*The problem*
Would you please copy every line from the records that contains the word "fold"?

Exercise material below:

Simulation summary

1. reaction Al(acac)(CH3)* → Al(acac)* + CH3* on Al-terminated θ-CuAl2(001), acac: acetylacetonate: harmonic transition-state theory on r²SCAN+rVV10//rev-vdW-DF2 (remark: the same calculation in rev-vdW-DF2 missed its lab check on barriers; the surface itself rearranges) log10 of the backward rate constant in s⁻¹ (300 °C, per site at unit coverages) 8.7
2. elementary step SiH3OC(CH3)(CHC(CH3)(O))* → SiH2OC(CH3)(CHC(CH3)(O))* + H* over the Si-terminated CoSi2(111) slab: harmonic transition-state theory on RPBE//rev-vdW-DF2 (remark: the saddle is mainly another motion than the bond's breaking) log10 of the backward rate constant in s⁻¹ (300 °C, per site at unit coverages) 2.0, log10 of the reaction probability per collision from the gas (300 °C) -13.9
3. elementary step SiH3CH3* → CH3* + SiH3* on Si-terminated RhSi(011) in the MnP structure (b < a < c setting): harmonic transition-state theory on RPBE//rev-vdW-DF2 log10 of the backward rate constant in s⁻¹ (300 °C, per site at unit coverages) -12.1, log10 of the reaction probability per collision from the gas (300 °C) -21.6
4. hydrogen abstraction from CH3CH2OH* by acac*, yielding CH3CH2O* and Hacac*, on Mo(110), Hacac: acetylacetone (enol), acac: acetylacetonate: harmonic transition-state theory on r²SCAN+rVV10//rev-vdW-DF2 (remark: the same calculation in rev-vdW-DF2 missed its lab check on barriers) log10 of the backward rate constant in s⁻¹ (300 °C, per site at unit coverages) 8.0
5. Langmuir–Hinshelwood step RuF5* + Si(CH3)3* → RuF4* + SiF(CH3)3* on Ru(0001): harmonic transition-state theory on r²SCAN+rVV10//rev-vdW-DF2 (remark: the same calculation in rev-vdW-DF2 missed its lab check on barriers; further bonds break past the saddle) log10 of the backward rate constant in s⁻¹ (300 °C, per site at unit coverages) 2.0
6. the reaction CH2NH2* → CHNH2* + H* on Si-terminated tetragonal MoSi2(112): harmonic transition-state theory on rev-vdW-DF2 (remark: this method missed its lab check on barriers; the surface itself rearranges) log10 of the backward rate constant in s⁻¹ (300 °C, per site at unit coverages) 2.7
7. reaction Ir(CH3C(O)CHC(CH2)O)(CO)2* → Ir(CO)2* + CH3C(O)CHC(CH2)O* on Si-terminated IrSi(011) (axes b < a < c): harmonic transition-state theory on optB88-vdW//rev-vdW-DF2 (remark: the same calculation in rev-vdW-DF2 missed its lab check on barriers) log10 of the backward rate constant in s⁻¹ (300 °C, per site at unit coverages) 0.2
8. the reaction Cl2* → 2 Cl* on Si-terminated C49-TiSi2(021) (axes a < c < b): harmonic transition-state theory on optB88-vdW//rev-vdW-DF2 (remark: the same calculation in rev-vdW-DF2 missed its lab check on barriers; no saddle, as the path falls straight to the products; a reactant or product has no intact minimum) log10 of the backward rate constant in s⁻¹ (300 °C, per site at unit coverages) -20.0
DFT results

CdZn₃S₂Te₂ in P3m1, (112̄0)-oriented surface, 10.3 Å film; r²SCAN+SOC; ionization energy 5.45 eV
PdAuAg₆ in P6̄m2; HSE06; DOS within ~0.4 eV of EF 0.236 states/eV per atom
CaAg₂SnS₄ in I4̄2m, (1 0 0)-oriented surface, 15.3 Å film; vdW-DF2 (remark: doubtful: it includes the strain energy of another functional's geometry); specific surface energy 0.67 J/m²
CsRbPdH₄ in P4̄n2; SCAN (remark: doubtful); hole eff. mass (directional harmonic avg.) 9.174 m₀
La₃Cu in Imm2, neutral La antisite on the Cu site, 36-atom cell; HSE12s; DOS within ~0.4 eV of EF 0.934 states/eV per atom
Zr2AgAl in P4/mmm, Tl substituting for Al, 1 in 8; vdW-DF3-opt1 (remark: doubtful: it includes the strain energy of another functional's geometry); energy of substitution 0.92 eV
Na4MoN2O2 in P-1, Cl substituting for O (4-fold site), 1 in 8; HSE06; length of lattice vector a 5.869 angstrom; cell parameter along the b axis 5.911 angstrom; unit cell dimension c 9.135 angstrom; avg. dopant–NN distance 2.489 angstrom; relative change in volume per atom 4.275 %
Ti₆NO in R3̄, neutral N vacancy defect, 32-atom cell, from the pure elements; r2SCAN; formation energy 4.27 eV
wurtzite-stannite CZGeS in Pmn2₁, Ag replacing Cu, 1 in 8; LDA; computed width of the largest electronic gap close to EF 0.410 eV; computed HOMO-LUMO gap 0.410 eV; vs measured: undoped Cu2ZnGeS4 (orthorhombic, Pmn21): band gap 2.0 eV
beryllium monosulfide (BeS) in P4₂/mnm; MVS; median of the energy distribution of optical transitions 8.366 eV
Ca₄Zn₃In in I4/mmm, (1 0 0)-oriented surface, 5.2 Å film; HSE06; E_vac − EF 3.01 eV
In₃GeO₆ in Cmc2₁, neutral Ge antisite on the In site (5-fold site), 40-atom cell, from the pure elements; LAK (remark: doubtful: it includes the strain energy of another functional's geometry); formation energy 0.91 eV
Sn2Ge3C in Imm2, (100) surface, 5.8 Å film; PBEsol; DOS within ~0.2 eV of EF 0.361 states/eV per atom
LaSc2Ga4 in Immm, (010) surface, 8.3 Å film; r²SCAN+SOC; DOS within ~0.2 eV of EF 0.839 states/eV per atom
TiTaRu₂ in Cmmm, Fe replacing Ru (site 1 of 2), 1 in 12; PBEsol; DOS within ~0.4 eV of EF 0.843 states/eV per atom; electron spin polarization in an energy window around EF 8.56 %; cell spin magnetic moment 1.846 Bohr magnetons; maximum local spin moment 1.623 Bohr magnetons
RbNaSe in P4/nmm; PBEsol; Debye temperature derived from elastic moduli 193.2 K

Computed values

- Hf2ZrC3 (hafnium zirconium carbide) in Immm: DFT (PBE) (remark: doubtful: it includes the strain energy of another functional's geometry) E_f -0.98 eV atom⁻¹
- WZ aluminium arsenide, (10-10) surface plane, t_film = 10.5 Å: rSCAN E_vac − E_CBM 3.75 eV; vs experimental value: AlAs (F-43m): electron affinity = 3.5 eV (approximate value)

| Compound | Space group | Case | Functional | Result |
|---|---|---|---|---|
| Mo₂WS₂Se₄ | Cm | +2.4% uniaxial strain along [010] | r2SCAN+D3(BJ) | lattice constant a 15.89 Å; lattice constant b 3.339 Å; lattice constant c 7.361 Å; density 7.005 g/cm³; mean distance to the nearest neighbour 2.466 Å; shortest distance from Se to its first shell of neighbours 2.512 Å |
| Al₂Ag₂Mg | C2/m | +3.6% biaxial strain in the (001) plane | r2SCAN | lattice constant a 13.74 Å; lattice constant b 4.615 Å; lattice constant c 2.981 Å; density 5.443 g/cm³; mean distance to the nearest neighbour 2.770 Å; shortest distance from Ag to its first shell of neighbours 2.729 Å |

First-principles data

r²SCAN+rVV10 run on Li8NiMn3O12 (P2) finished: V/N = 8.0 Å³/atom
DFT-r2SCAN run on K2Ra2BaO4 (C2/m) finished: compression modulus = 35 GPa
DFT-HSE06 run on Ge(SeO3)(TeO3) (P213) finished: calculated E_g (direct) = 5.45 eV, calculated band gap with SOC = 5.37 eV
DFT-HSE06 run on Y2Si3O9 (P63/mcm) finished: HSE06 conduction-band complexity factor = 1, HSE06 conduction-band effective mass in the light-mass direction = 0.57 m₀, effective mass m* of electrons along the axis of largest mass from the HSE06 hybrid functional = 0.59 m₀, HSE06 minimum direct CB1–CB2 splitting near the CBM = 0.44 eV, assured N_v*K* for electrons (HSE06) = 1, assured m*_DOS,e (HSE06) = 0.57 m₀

End of Exercise material.

*Response*
Na4MoN2O2 in P-1, Cl substituting for O (4-fold site), 1 in 8; HSE06; length of lattice vector a 5.869 angstrom; cell parameter along the b axis 5.911 angstrom; unit cell dimension c 9.135 angstrom; avg. dopant–NN distance 2.489 angstrom; relative change in volume per atom 4.275 %
In₃GeO₆ in Cmc2₁, neutral Ge antisite on the In site (5-fold site), 40-atom cell, from the pure elements; LAK (remark: doubtful: it includes the strain energy of another functional's geometry); formation energy 0.91 eV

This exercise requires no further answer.